→ **Aim of the exercise**: Below are entries; print them exactly from the first line through the one containing "Al(CH3)3Br* → Al(CH3)2Br*".

[[ Material supplied, beginning ]]

First-principles data

S₅Sb₄Sc₄SeTe₆, free-standing 2D crystal; PBE (remark: doubtful: it includes the strain energy of another functional's geometry); energy of mixing from Sc2Sb2Se3Te3 and Sc2Sb2S3Te3 as such sheets -3.769 meV/atom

Computed values

amorphous InGaZnO4, O atom (bonded to 1 In, 1 Ga and 2 Zn; to 1 In, 2 Ga and 1 Zn without the defect; 2.34 Å from the defect) at an O vacancy holding one H (charge -1; as H on metal; the missing O was bonded to 1 In, 1 Ga and 2 Zn; nearest metals Zn at 1.9 Å, Zn at 2.1 Å, In at 2.7 Å, Ga at 2.7 Å and Zn at 3.1 Å) / HSE06 on r2SCAN geometries (remark: such values missed their lab check; a learned potential made the glass; metals trap two of the electrons, and in HSE06 such forms are almost never as stable as charge +1) / ¹⁷O quadrupolar coupling constant C_Q 3.61 MHz
Al(CH3)3Br* → Al(CH3)2Br* + CH3* on Mo(321) / rev-vdW-DF2 (remark: this method puts whole depositions too far uphill) / Δ_rE for separately adsorbed species -1.56 eV
a-SiO2 (4.1 OH/nm²), etch step (*O)2Si(OH)2 + HCOOH(g) → (*O)Si(OCHO)(OH)2 + *OH (HCOOH breaking the Si-O back bond; once the site has reacted with 1 H2O), scission of the 1.63 Å bond at the Si with starting Si-O bonds of 1.61, 1.63, 1.63 and 1.63 Å, in-plane cell area 1.45 nm² / HSE06-D3(BJ)//r2SCAN+rVV10 with a CCSD(T) cluster correction (remark: r2SCAN+rVV10 missed its lab check on barriers; one patch of a glass that a learned potential made; one site of one small amorphous model; the surface is metastable, as it has a lower form) / activation energy E_a with respect to the adsorbed reactant state 1.54 eV / E_TS (relative to separated reactants) 0.70 eV / activation energy of the reverse reaction 0.67 eV
diamond cubic Si [Fd-3m], S on Si's site next to a vacancy of Si, net spin 0 μB at charge 0 and 1 μB at charge -1 / r²SCAN (remark: the spin is unsure; one charge would lose its carrier to a band; this method missed its lab check) / (0/1-) CTL above the VBM 0.79 eV / (0/1-) CTL below the CBM -0.02 eV
reaction Ru(C2H5)* + O* → Ru(C2H4)* + OH* on the Ru(10-11) surface / RPBE//rev-vdW-DF2 (remark: this method puts whole depositions too far uphill) / Δ_rE for separately adsorbed species 0.50 eV
HfO2 with the tetragonal P42/nmc structure, epitaxially strained to the (111) plane of the polar phase at -1% biaxial strain, in its own lowest-energy orientation / r2SCAN+rVV10 / average Born effective charge of Hf 5.28 e / average Born effective charge of O -2.64 e
α-Al2O3 [R-3c], P on Al's site, charge +2, no free-carrier scattering, 1e20 defects/cm³ / HSE06 (partly with r2SCAN force constants) + T-matrix and Boltzmann transport (remark: the same calculation in r2SCAN missed its lab check on dopants that give free carriers; the defect's scattering is probably a little low) / average defect scattering rate of 2 THz phonons from the force-constant difference alone 0.19 ns⁻¹ / average defect scattering rate of 3 THz phonons from the force-constant difference alone 1.2 ns⁻¹ / average defect scattering rate of 4 THz phonons from the force-constant difference alone 4.7 ns⁻¹ / average defect scattering rate of 6 THz phonons from the force-constant difference alone 68 ns⁻¹ / average defect scattering rate of 8 THz phonons from the force-constant difference alone 99 ns⁻¹ / average defect scattering rate of 12 THz phonons from the force-constant difference alone 130 ns⁻¹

[[ Material supplied, end ]]

→ **Exercise answer**:
First-principles data

S₅Sb₄Sc₄SeTe₆, free-standing 2D crystal; PBE (remark: doubtful: it includes the strain energy of another functional's geometry); energy of mixing from Sc2Sb2Se3Te3 and Sc2Sb2S3Te3 as such sheets -3.769 meV/atom

Computed values

amorphous InGaZnO4, O atom (bonded to 1 In, 1 Ga and 2 Zn; to 1 In, 2 Ga and 1 Zn without the defect; 2.34 Å from the defect) at an O vacancy holding one H (charge -1; as H on metal; the missing O was bonded to 1 In, 1 Ga and 2 Zn; nearest metals Zn at 1.9 Å, Zn at 2.1 Å, In at 2.7 Å, Ga at 2.7 Å and Zn at 3.1 Å) / HSE06 on r2SCAN geometries (remark: such values missed their lab check; a learned potential made the glass; metals trap two of the electrons, and in HSE06 such forms are almost never as stable as charge +1) / ¹⁷O quadrupolar coupling constant C_Q 3.61 MHz
Al(CH3)3Br* → Al(CH3)2Br* + CH3* on Mo(321) / rev-vdW-DF2 (remark: this method puts whole depositions too far uphill) / Δ_rE for separately adsorbed species -1.56 eV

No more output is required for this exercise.